- **The task**
In the entries that follow, find the line containing "When MnSi8P10Ru (Pm)"; from there, copy every line exactly through the line containing "We ran ML-r²SCAN+rVV10 on orthorhombic Cs3Co7C42".

+ + +

Approximate values from a learned model (not first-principles results)

formula  space group  case  method  remark  result
Eu2HoTaO6  P21/c  -  ML-DFT (r2SCAN)  without LO-TO splitting  top zone-centre optical mode 749 cm-1
intermetallic Zn2MnSn  Fm-3m, No. 225  -  ML-DFT (PBEsol)  -  bulk resistivity at room temperature 20.7 μΩ cm
ruthenium niobium telluride (Ru2NbTe6)  C2/m, No. 12  -  ML-r2SCAN+rVV10  -  unscreened plasma frequency 1.71 eV
amorphous Si58Ti22Al14La6 oxide  -  -  ML-r2SCAN+rVV10  a learned potential made the glass  E-modulus 72 GPa
amorphous As94Mg6 oxynitride with 30% N  -  -  an ML model of a learned potential  -  mass density 3.95 g/cm³
β-(AlxIn1−x)2O3 (x = 0.75)/β-Ga2O3 heterojunction grown on β-Al0.25Ga1.75O3(−201)  -  -  an ML model of a dielectric-dependent hybrid + spin-orbit coupling  this method failed a lab check  VBO (β-Al1.5In0.5O3 − β-Ga2O3) -0.03 eV
amorphous Al69Ti22Sb9 oxide  -  -  ML-DFT (r2SCAN)  a learned potential made the glass  ΔEf -2.97 eV atom⁻¹
bismuth lead oxide (Bi2Pb2O7)  C2/m, No. 12  Al_Pb  ML-hybrid DFT (HSE06)  further charges may be stable  acceptor level (0/-1) above Ev 0.54 eV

ML estimates.

Compound, Theory, Remark, Unrelaxed work of separation [J/m²]
"crystalline Nb3ZrC4 on an a-Al2O3 substrate, with 7 interfacial O atoms per nm²", ML-r2SCAN, a learned potential made the glass, 1.80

Formula & Functional & Remark & Threshold voltage shift ΔV_th [V] \\
\hline
a-SiO2/(Ca,Te)O_x/a-HfO2 (Ca:Te = 50:50 in the interlayer) & ML-r2SCAN & a learned potential made the glass; this method failed a lab check; the HfO2 is largely crystalline & -0.746 \\
a-SiO2/(Gd,Dy)O_x/a-HfO2 (Gd:Dy = 75:25 in the interlayer) & ML-r2SCAN & a learned potential made the glass; this method failed a lab check; the HfO2 is largely crystalline & -0.433 \\
a-SiO2/(La,B)O_x/a-HfO2 (La:B = 75:25 in the interlayer) & ML-r2SCAN & a learned potential made the glass; this method failed a lab check; the HfO2 is largely crystalline & -0.548 \\
a-SiO2/(Y,Mg)O_x/a-HfO2 (Y:Mg = 75:25 in the interlayer) & ML-r2SCAN & a learned potential made the glass; this method failed a lab check; the HfO2 is largely crystalline & -0.390 \\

# A fitted model's guesses for possibly hypothetical materials (not calculations)

When tetragonal ZnTaGe (P4/nmm) is calculated with ML-DFT-r2SCAN, the ΔEf is -0.1 eV/atom.

We ran ML-r²SCAN with HSE06 band edges on YIn3 on a H-terminated diamond(001) substrate (remark: this method failed a lab check) and found that its n-SBH is 4.6 eV.

We ran ML-DFT-r2SCAN on Ba2YPt4Ga3 (P-4m2) and found that its ħω_p is 3.5 eV.

We ran ML-r²SCAN with hybrid band edges on the germanium/a-Hf0.9La0.1O1.95 interface (remark: a learned potential made the glass; this method failed a lab check) and found that its conduction band offset ΔEc (positive if lower in Ge) is 2.7 eV.

We ran ML-r²SCAN+rVV10 with HSE06 band edges on Fm-3m Mg2Si(110) on Ia-3 La2O3(110) and found that its valence band offset ΔEv (positive if lower in La2O3) is 3.6 eV.

When MnSi8P10Ru (Pm) (at 300 K) is calculated with ML-DFT-r2SCAN, the lattice thermal conductivity without isotope scattering is 20 W/(m K).

We ran ML-DFT-r2SCAN on orthorhombic Sm2Y2Pd4O13 (Amm2) (remark: 4f levels left out) and found that its predicted band gap is 0.0 eV.

We ran ML-r²SCAN+rVV10 on orthorhombic Cs3Co7C42 (Fmmm) and found that its shear elastic modulus is 66 GPa.

We ran an ML model of the study of adsorption in HSE06+D4 (starting from r²SCAN's structures) on a (112)-oriented surface of tetragonal ZrFeGeAs (P4/nmm) and found that its energy of adsorption of OH from the D4-corrected HSE06 hybrid functional is -1.5 eV.

We ran ML-r²SCAN+rVV10 on monoclinic C7H8FNO2S (P21/c) and found that its hole mass is 9 m₀.

When orthorhombic Sc3Ru2Cu (Cmmm) is calculated with ML-DFT-r2SCAN, the ħω_p is 4.6 eV.

We ran ML-DFT-r2SCAN on rhombohedral Sc4Ni2RhGa (R-3m) and found that its predicted band gap is 0.0 eV.

We ran ML-RPBE on a (103)-oriented surface of tetragonal PrCo2Si2 (I4/mmm) and found that its DFT (RPBE) adsorption energy for O* is -1.3 eV.

When tetragonal Ca3Mg2Fe3O12 (I41/acd) is calculated with ML-r²SCAN+U, the shear elastic modulus is 61 GPa.

We ran ML-r²SCAN+rVV10 on tetragonal Sr4ZnHgTe2S3 (P-4m2) and found that its electron effective mass is 0.3 m₀.

When triclinic CsGa(PO4)F (P-1) is calculated with ML-DFT-r2SCAN, the hole mass is 12 m₀.

We ran ML-r²SCAN+rVV10 with HSE06 band edges on P63/mmc C(0001) on R-3 MgPdF6(01-12) (remark: this method failed a lab check) and found that its n-SBH is 0.7 eV.

When Zn on the Mg site in monoclinic Mg3TeS2 (Cc) is calculated with ML-DFT-HSE06 (remark: further charges may be stable), the (0/−1) acceptor level above the valence band is 3.6 eV.

When cadmium(0001) on a strontium hafnate (001) (orthorhombic perovskite structure) substrate is calculated with ML-r²SCAN+rVV10 (remark: this method failed a lab check), the interfacial work of separation is 0.7 J/m^2.

We ran ML-DFT-r2SCAN on tetragonal MgRuNiIn (I-4) and found that its ΔEf is -0.1 eV/atom.

When amorphous Si19.2Sr11.3Zr7.2O58.5N3.7 is calculated with ML-r²SCAN with HSE06's shift (remark: a learned potential made the glass; this method failed a lab check), the predicted optical band gap (Tauc) is 5.1 eV.

We ran ML-DFT-r2SCAN on tetragonal KCu4S3 (P4/mmm) and found that its compression modulus is 54 GPa.

We ran ML-r²SCAN+D3 on amorphous silicon-antimony-selenium (9 at.% Si, 27 at.% Sb and 64 at.% Se) (remark: a learned potential made the glass) and found that its predicted Eg (without band tails) is 1.6 eV.

We ran ML-r²SCAN+rVV10 on orthorhombic Tl2C2O4 (Pbam) and found that its ΔEf is -1.1 eV/atom.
# Machine-learning estimates for materials that may not exist

Within ML-r²SCAN+rVV10, amorphous Hf57Al22Sc21 oxide (remark: a learned potential made the glass) is found to have an energy of formation from the elements of -3.65 eV atom⁻¹.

# ML estimates

formula; space group; method; Θ_D from the first moment of the phonon DOS [K]
trigonal SrNiTeO6; P312; ML-r2SCAN+U; 767
orthorhombic SrMnCrBrO4; P2_12_12; ML-r2SCAN+U; 604
KClO4; Pnma; ML-r²SCAN; 860
monoclinic Y2Ti4O11; C2/c; ML-r²SCAN; 730
monoclinic Cu2Ge3TeS4; P2_1/m; ML-r2SCAN+rVV10; 343
orthorhombic Nb2S3; Pnnm; ML-r²SCAN; 506
monoclinic Mg2ZnO3; C2/c; ML-r²SCAN; 688
Nb2AlRh; P63/mmc; ML-r²SCAN; 379
orthorhombic Pb15HfO17; Pmm2; ML-r2SCAN+rVV10; 440
KTmS2; Im-3; ML-r²SCAN; 330
cubic FeRh3; Pm-3m; ML-r²SCAN; 318
tetragonal CsRb2PdF5; P4/mbm; ML-r2SCAN+U; 345
tetragonal YRu2Si2; I4/mmm; ML-r²SCAN; 464
tetragonal Li4ZrSi2Ni3Ge; P4_2/m; ML-r²SCAN; 492
hexagonal SrY2Mg4Zr27In2; P6_3/mmc; ML-r²SCAN; 268
trigonal LaCrTeO6; P-31c; ML-r²SCAN; 729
an ML model of a dielectric-dependent hybrid + spin-orbit coupling predicts that the LaSc0.25Y0.75O3/bismuth indate heterojunction, strained to PbHfO3 (001) (remark: this method failed a lab check) has a VBM of LaSc0.25Y0.75O3 relative to BiInO3 of -0.84 eV.

ML-HSE06 gives BiNdS [#139] (remark: 4f levels left out) an estimated VBM–CBM gap of 0.00 eV.

ML-r²SCAN+rVV10 predicts that R-3m RbLuS2(0001) on R-3m Ba2NF(10-11) (remark: this method failed a lab check) has a W_sep of 0.51 J/m².

an ML model of a dielectric-dependent hybrid + spin-orbit coupling gives the strontium hafnate/Ba0.5Pb0.5HfO3 heterojunction, strained to LaScO3 (001) (remark: this method failed a lab check) a VBM of SrHfO3 relative to Ba0.5Pb0.5HfO3 of -0.92 eV.

ML-r²SCAN+rVV10 predicts that PaNa2CsSb3 [#6] has an isotope-pure κph at T = 300 K, averaged over directions (BTE, r2SCAN) of 0.94 W/mK.

ML-r²SCAN+rVV10 gives amorphous Zr-Al-Y-Si-O (cation ratio Zr:Al:Y:Si = 66:13:12:9) (remark: a learned potential made the glass) an energy of formation ΔEf of -3.58 eV/atom.

ML-HSE06, on the structure from r²SCAN+U gives Ti4Co3SrO12 [#146] a high-frequency relative permittivity of 5.54.

ML-r²SCAN+U gives ZnVSb2O7 [#141] (remark: without LO-TO splitting) a top zone-centre optical mode of 816 cm-1.

ML-r²SCAN+rVV10 gives amorphous indium-tungsten-silicon-tellurium (22 at.% In, 15 at.% W, 20 at.% Si and 43 at.% Te) (remark: a learned potential made the glass) an energy of formation ΔEf of -0.05 eV/atom.

ML-HSE06 predicts that amorphous germanium-silicon-arsenic-tellurium (7 at.% Ge, 24 at.% Si, 21 at.% As and 48 at.% Te) (remark: a learned potential made the glass) has an estimated electronic band gap ignoring tail states of 1.59 eV.

ML-HSE06 predicts that In2K3N3 [#63] has an estimated VBM–CBM gap of 1.29 eV.

ML-PBEsol predicts that AlCu6Si [#25] has a ρ(300 K) of 5.8 uOhm cm.

ML-RPBE gives an InAu3Sc4(112) slab [#123] a ΔE_O (RPBE) of -2.39 eV.

ML-r²SCAN+rVV10 predicts that Rb3K3Sb2S6 [#3] has an average electron effective mass of 1.29 m_e.

ML-r²SCAN+rVV10 gives a neutral V_Te center in kesterite SnZnAg2Te4 (at the Te-rich extreme) an E_form of 1.69 eV.

ML-r²SCAN+rVV10 predicts that amorphous Hf25.2Al17.5O18.9N38.4 (remark: a learned potential made the glass) has a mass density of 7.81 g/cc.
1. In₀.₂₅Al₀.₂₅Ga₀.₅As/In₀.₅Al₀.₃₁₂₅Ga₀.₁₈₇₅P heterojunction grown on In₀.₇₅Al₀.₂₅P(001): ML-HSE06 + spin-orbit coupling (remark: this method failed a lab check) barrier height for electrons going from In₀.₂₅Al₀.₂₅Ga₀.₅As to In₀.₅Al₀.₃₁₂₅Ga₀.₁₈₇₅P 0.28 eV
2. Al₀.₁₂₅Ga₀.₈₇₅As₀.₆₂₅P₀.₃₇₅/GaAs₁₋ₓPₓ (x = 0.25) heterojunction grown on GaAs(001): ML-HSE06 + spin-orbit coupling (remark: this method failed a lab check) barrier height for electrons going from Al₀.₁₂₅Ga₀.₈₇₅As₀.₆₂₅P₀.₃₇₅ to GaAs₀.₇₅P₀.₂₅ -0.12 eV
3. AlₓGa₁₋ₓSb (x = 0.1875)/AlₓGa₁₋ₓSb (x = 0.75) heterojunction grown on In₀.₉₃₇₅Ga₀.₀₆₂₅Sb(001): ML-HSE06 + spin-orbit coupling (remark: this method failed a lab check) barrier height for electrons going from Al₀.₁₈₇₅Ga₀.₈₁₂₅Sb to Al₀.₇₅Ga₀.₂₅Sb 0.48 eV
4. In0.25Ga0.75As/In0.0625Al0.9375As0.9375P0.0625 on InP(001): ML-HSE06 + spin-orbit coupling (remark: this method failed a lab check) barrier height for electrons going from In₀.₂₅Ga₀.₇₅As to In₀.₀₆₂₅Al₀.₉₃₇₅As₀.₉₃₇₅P₀.₀₆₂₅ 0.57 eV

+ + +

- **Finished exercise**
When MnSi8P10Ru (Pm) (at 300 K) is calculated with ML-DFT-r2SCAN, the lattice thermal conductivity without isotope scattering is 20 W/(m K).

We ran ML-DFT-r2SCAN on orthorhombic Sm2Y2Pd4O13 (Amm2) (remark: 4f levels left out) and found that its predicted band gap is 0.0 eV.

We ran ML-r²SCAN+rVV10 on orthorhombic Cs3Co7C42 (Fmmm) and found that its shear elastic modulus is 66 GPa.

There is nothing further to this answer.